■ **TASK DETAILS**
In the entries below, find the line containing "F 3.347 0.316 3.867". Write out that line and all lines after it, exactly, and nothing else.

Saved data entries:
.....
Relaxed structures: Y3SiF5

One point defect at a time was put into Y3SiF5: F vacancy (2-fold site); F vacancy (3-fold site); Y vacancy. The perfect cell has 27 atoms. Its lattice was held, and the atoms relaxed.

A neutral F vacancy (2-fold site) in Y3SiF5 (P-62m), 27-atom cell, spin-polarized, relaxed in PBEsol (VASP):
26
Lattice="-3.424 5.9305 3.7984 -3.424 -5.9305 3.7984 6.8479 0 3.7984" pbc="T T T"
Y -1.11 -1.923 1.752
Y 2.204 0.073 1.9
Y -1.039 1.945 1.9
Si -0.105 -0.181 3.813
F 3.256 0.053 3.793
F -1.582 2.846 3.793
F 1.679 2.908 3.863
Y 2.364 -3.97 5.7
F 0.055 -3.91 5.695
F -3.413 -1.907 5.695
F 3.457 -1.91 5.716
Y 2.225 0.027 5.691
Y -4.62 0.063 5.7
Y -1.09 1.94 5.691
F -3.383 2.039 5.716
F 3.47 1.995 5.689
F -0.008 4.002 5.689
Y 2.284 3.956 5.698
Y -1.143 -1.98 5.825
F 1.844 -3.077 7.603
Si -0.044 -0.076 7.603
F -3.587 0.058 7.603
F 3.235 0.092 7.595
F -1.538 2.848 7.595
F 1.688 2.924 7.551
Si 3.394 5.879 7.574

A neutral F vacancy (3-fold site) in Y3SiF5 (P-62m), 27-atom cell, spin-polarized, relaxed in PBEsol (VASP):
{"group": "R3", "cell": {"a": 11.861, "c": 11.395}, "sites": [["F", "3a", 0, 0, 0.1661], ["F", "3a", 0, 0, 0.834], ["F", "9b", 0.0026, 0.3345, 0.5], ["F", "9b", 0.1714, 0.0115, 0.3338], ["F", "9b", 0.1718, 0.0125, 0.6668], ["F", "9b", 0.1722, 0.0115, 0.9994], ["Si", "9b", 0.0016, 0.6668, 0.6667], ["Y", "9b", 0.2191, 0.7759, 0.4998], ["Y", "9b", 0.2196, 0.7756, 0.1667], ["Y", "9b", 0.2216, 0.7777, 0.8335]]}

A neutral Y vacancy in Y3SiF5 (P-62m), 27-atom cell, spin-polarized, relaxed in PBEsol (VASP):
26
Lattice="-3.424 5.9305 3.7984 -3.424 -5.9305 3.7984 6.8479 0 3.7984" pbc="T T T"
Si -0.098 -0.156 0.634
Y 2.539 0.18 1.854
Y -1.125 2.296 1.854
Y -1.272 -2.19 2.088
F -2.328 -4.019 2.664
Si 0.022 0.052 3.133
F 3.347 0.316 3.867
F -1.411 3.063 3.867
F 1.216 2.119 5.205
F 0.221 -3.944 5.459
Y 2.399 -3.895 5.545
F -3.537 -1.774 5.459
Y -4.584 0.136 5.545
F 3.366 -1.76 5.696
Y 2.185 0.187 5.663
F -3.218 2.041 5.696
Y -0.942 1.993 5.663
F 3.562 2.213 5.827
F 0.124 4.197 5.827
Y 2.325 4.04 6.049
F 1.845 -3.125 7.436
F -3.64 0.042 7.436
F 3.303 0.254 7.479
F -1.443 2.994 7.479
Si -0.134 -0.22 7.692
F 1.628 2.833 7.786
.....
■ **EXERCISE ANSWER**
F 3.347 0.316 3.867
F -1.411 3.063 3.867
F 1.216 2.119 5.205
F 0.221 -3.944 5.459
Y 2.399 -3.895 5.545
F -3.537 -1.774 5.459
Y -4.584 0.136 5.545
F 3.366 -1.76 5.696
Y 2.185 0.187 5.663
F -3.218 2.041 5.696
Y -0.942 1.993 5.663
F 3.562 2.213 5.827
F 0.124 4.197 5.827
Y 2.325 4.04 6.049
F 1.845 -3.125 7.436
F -3.64 0.042 7.436
F 3.303 0.254 7.479
F -1.443 2.994 7.479
Si -0.134 -0.22 7.692
F 1.628 2.833 7.786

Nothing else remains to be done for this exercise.